ACTIVITY: Please quote exactly the lines below from the line containing "Zr -11.791 -7.198 -1.074" to the line containing "Zr -8.397 -7.222 3.218", both lines included, and nothing else.

Collection entries:

▶

Ba -17.235 -1.417 26.056
S -17.268 -7.534 26.626
S -14.778 0.698 26.622
S -9.849 0.702 26.647
S -4.904 0.712 26.604
Ba -14.808 -5.348 27.322
Ba -7.482 2.831 27.279
Ba -2.368 2.899 27.29
Ba -12.258 2.891 27.352
S -7.317 5.871 27.938
S -2.514 5.945 28.03
S -14.636 -2.331 28.145
S -9.989 -2.339 28.107
Hf -4.975 -0.007 28.843
Hf -14.81 0.084 28.948
Hf -17.216 -8.064 28.971
Hf -9.826 0.126 29.004
S -7.378 -0.251 29.229
S -17.243 -0.124 29.19
S -12.323 0.132 29.283
S -12.329 -5.744 29.428
S -2.499 0.003 29.404
S -17.226 -5.716 29.456
S -5.035 2.351 29.484
S -9.716 2.463 29.569
Ba -4.92 5.245 29.578
Ba -12.287 -2.848 29.981
Te -10.374 -0.934 32.215
Te -14.783 -0.443 32.24
Te -7.604 2.174 32.329
Te -11.883 2.997 32.27
Te -16.683 -7.894 32.379
Te -17.868 -3.71 32.359
Te -6.349 -1.986 32.369
Te -13.788 -4.655 32.455
Te -3.576 1.307 32.467
Te -4.719 5.397 32.831
Sb -12.405 0.513 33.822
Sb -15.463 -2.918 34.045
Sb -8.203 -0.252 34.021
Sb -9.502 3.786 33.994
Sb -11.234 -3.79 34.136
Sb -16.749 1.187 34.067
Sb -1.253 2.106 34.078
Sb -4.171 -1.115 34.236
Sb -5.408 2.847 34.198
Sb -2.259 6.232 34.18
Te -14.279 2.185 35.935
Te -15.973 -5.273 36.012
Te -8.949 -2.793 36.001
Te -13.104 -1.931 36.047
Te -10.119 1.346 35.999
Te -17.233 -1.128 36.132
Te -1.75 -0.303 36.126
Te -2.948 3.792 36.139
Te -7.226 4.645 36.103
Te -5.965 0.509 36.153
Ge -16.646 -7.693 37.725
Ge -13.693 -4.395 37.725
Ge -17.876 -3.571 37.725
Ge -6.555 -1.922 37.725
Ge -10.739 -1.098 37.725
Ge -14.923 -0.273 37.725
Ge -3.602 1.376 37.725
Ge -7.786 2.2 37.725
Ge -11.97 3.025 37.725
Ge -4.833 5.498 37.725
Te -11.318 -3.565 39.391
Te -15.502 -2.74 39.391
Te -4.181 -1.092 39.391
Te -8.365 -0.267 39.391
Te -12.549 0.557 39.391
Te -16.733 1.382 39.391
Te -1.228 2.206 39.391
Te -5.412 3.031 39.391
Te -9.596 3.855 39.391
Te -2.458 6.329 39.391
Sb -16.085 -5.198 41.366
Sb -8.948 -2.725 41.366
Sb -13.132 -1.9 41.366
Sb -17.316 -1.076 41.366
Sb -1.811 -0.252 41.366
Relaxed structures from a DFT study of Al on Zr's site paired with one Zr vacancy in ZrAl (Cmcm)

They can include metastable forms and reference structures, such as a clean host or a free molecule. Learned potentials proposed many of the starting structures, and made any amorphous part.

A periodic cell (Al49Zr46), relaxed in r2SCAN:
95
Lattice="-10.1082 0 8.5506 -10.1082 0 -8.5506 0 -10.9038 8.5506" pbc="T T T"
Zr -10.071 -1.706 -5.284
Al -10.109 -6.21 -3.213
Zr -11.797 -3.717 -3.194
Zr -8.401 -3.722 -3.219
Al -15.104 -0.775 -3.193
Al -11.858 -0.783 -3.197
Al -8.217 -0.797 -3.209
Al -5.297 -0.75 -3.233
Zr -11.791 -7.198 -1.074
Zr -8.425 -7.197 -1.072
Al -6.725 -4.767 -1.078
Al -13.488 -4.713 -1.066
Al -10.096 -4.647 -1.078
Al -6.719 -2.057 -1.095
Zr -13.504 -1.789 -1.057
Zr -16.83 -1.719 -1.072
Zr -9.987 -1.653 -1.097
Zr -3.502 -1.656 -1.111
Zr -8.405 -3.696 1.039
Al -8.212 -0.782 1.037
Al -5.246 -0.789 1.042
Al -1.673 -0.78 1.05
Zr -10.106 -9.15 1.051
Al -13.492 -6.256 1.063
Al -10.105 -6.222 1.066
Al -6.742 -6.239 1.082
Zr -15.167 -3.692 1.064
Zr -11.778 -3.722 1.065
Zr -5.065 -3.71 1.058
Al -18.534 -0.761 1.069
Al -11.817 -0.796 1.065
Al -15.121 -0.731 1.091
Zr -16.841 -1.801 3.072
Zr -10.045 -1.758 3.147
Zr -3.399 -1.749 3.149
Al -11.811 -10.118 3.207
Al -8.471 -10.121 3.215
Zr -15.157 -7.202 3.213
Zr -11.804 -7.186 3.209
Zr -8.397 -7.222 3.218
Zr -5.055 -7.164 3.206
Al -16.829 -4.69 3.206
Al -13.48 -4.658 3.195
Al -10.091 -4.689 3.206
Al -6.747 -4.657 3.194
Al -3.362 -4.684 3.207
Zr -13.516 -1.687 3.262
Zr -6.741 -1.72 3.313
Al -6.774 -8.928 5.216
Zr -3.471 -9.267 5.296
Zr -16.827 -9.198 5.322
Al -10.096 -6.251 5.34
Al -3.387 -6.267 5.347
Al -16.825 -6.248 5.342
Al -13.495 -6.201 5.346
Al -6.75 -6.152 5.34
Zr -15.181 -3.687 5.333
Zr -11.796 -3.716 5.34
Zr -5.047 -3.719 5.344
Al -11.734 -0.788 5.34
Zr -10.042 -9.241 5.423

◀

TASK RESPONSE:
Zr -11.791 -7.198 -1.074
Zr -8.425 -7.197 -1.072
Al -6.725 -4.767 -1.078
Al -13.488 -4.713 -1.066
Al -10.096 -4.647 -1.078
Al -6.719 -2.057 -1.095
Zr -13.504 -1.789 -1.057
Zr -16.83 -1.719 -1.072
Zr -9.987 -1.653 -1.097
Zr -3.502 -1.656 -1.111
Zr -8.405 -3.696 1.039
Al -8.212 -0.782 1.037
Al -5.246 -0.789 1.042
Al -1.673 -0.78 1.05
Zr -10.106 -9.15 1.051
Al -13.492 -6.256 1.063
Al -10.105 -6.222 1.066
Al -6.742 -6.239 1.082
Zr -15.167 -3.692 1.064
Zr -11.778 -3.722 1.065
Zr -5.065 -3.71 1.058
Al -18.534 -0.761 1.069
Al -11.817 -0.796 1.065
Al -15.121 -0.731 1.091
Zr -16.841 -1.801 3.072
Zr -10.045 -1.758 3.147
Zr -3.399 -1.749 3.149
Al -11.811 -10.118 3.207
Al -8.471 -10.121 3.215
Zr -15.157 -7.202 3.213
Zr -11.804 -7.186 3.209
Zr -8.397 -7.222 3.218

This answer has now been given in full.